▸ **ASSIGNMENT**
All that should come back is the lines of the data below from the one containing "[HSE06@PBE] tin(IV) selenide, two-dimensional" to the one containing "[PBE+D3(BJ)] ZrSeTe (C2/m, monoclinic): D_calc", inclusive, exactly as they stand.

Collected data entries:
[MS2] HgZnSeS (R3m, rhombohedral), superlattice with a 1 + 1 repeat (remark: doubtful: so small a gap may close between the k-points): calculated band-gap energy = 0.1 eV
[LAK] AuCuSn (I4/mmm, tetragonal): N(E) within ~0.4 eV of E_F = 0.285 states/eV per atom
[DFT-PBE] lithium tellurite (Cc, monoclinic) (remark: doubtful: it includes the strain energy of another functional's geometry): E_form = -1.4 eV per atom
[DFT (LDA)] HfTiPdZn (P4mm), 1 + 1 superlattice: N(E) within ~0.4 eV of E_F = 0.934 states/eV per atom
[DFT-PBEsol] CoRhNi2Cu2 (P3m1, trigonal), superlattice with a 1 + 1 repeat: V/N = 11 Å^3/atom
[hybrid DFT (HSE06)] BiSbSeTe2, two-dimensional (2D) nanosheet: calculated min. direct gap = 1.454 eV
[PBEsol+D3(BJ)] In2SeS, two-dimensional (2D) nanosheet, bilayer, 180° twist, S on top of In (remark: doubtful): E_vac − E_VBM = 5.7 eV
[DFT-PBE] NaLiTaNbO6 (R3), 2 + 2 superlattice: hole conductivity effective mass (directional harmonic mean) = 2.472 m₀
[vdW-DF-cx] HfZrO4 (Pc): V/N = 12 Å^3/atom
[HSE06@PBE] tin(IV) selenide, two-dimensional (2D) nanosheet: calculated band-gap energy = 1.5 eV
[DFT-PBE] AlGaPSb (Pm), 1 + 1 superlattice: bulk modulus K = 58 GPa
[DFT-PBEsol] WGeSi (I4mm, tetragonal): E_form = -0.2 eV per atom
[DFT (r2SCAN)] Ir4Pd3Au3 (Pmmm, orthorhombic), superlattice with a 1 + 1 repeat: N(E) within ~0.4 eV of E_F = 1.212 states/eV per atom
[PBE+D3(BJ)] ZrSeTe (C2/m, monoclinic): D_calc = 6.194 g cm⁻³, mean distance to the closest neighbouring atom = 2.745 Å, lattice parameter a = 14.19 Å, b-axis lattice constant = 3.802 Å, c-axis length = 6.602 Å, cell angle beta (conventional cell) = 116.3 degrees
[DFT-PBEsol] ScInB2N4 (P3m1, trigonal), superlattice with a 1 + 1 repeat: V/N = 10 Å^3/atom
[PET-MAD-S 1.6 (machine-learned potential)] HfWN2 (P-6m2, hexagonal): second-order elastic constant C44 = 176.3 GPa, max. Γ phonon freq. (computed cell) = 647.6 cm⁻¹, Poisson's ratio from the Hill-averaged bulk and shear moduli = 0.250, longitudinal wave speed c_L in a polycrystal = 5.801 km s⁻¹, transverse wave speed c_T in a polycrystalline solid = 3.351 km s⁻¹, Debye temperature from elastic constants = 504.0 K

▸ **TASK RESULT**
[HSE06@PBE] tin(IV) selenide, two-dimensional (2D) nanosheet: calculated band-gap energy = 1.5 eV
[DFT-PBE] AlGaPSb (Pm), 1 + 1 superlattice: bulk modulus K = 58 GPa
[DFT-PBEsol] WGeSi (I4mm, tetragonal): E_form = -0.2 eV per atom
[DFT (r2SCAN)] Ir4Pd3Au3 (Pmmm, orthorhombic), superlattice with a 1 + 1 repeat: N(E) within ~0.4 eV of E_F = 1.212 states/eV per atom
[PBE+D3(BJ)] ZrSeTe (C2/m, monoclinic): D_calc = 6.194 g cm⁻³, mean distance to the closest neighbouring atom = 2.745 Å, lattice parameter a = 14.19 Å, b-axis lattice constant = 3.802 Å, c-axis length = 6.602 Å, cell angle beta (conventional cell) = 116.3 degrees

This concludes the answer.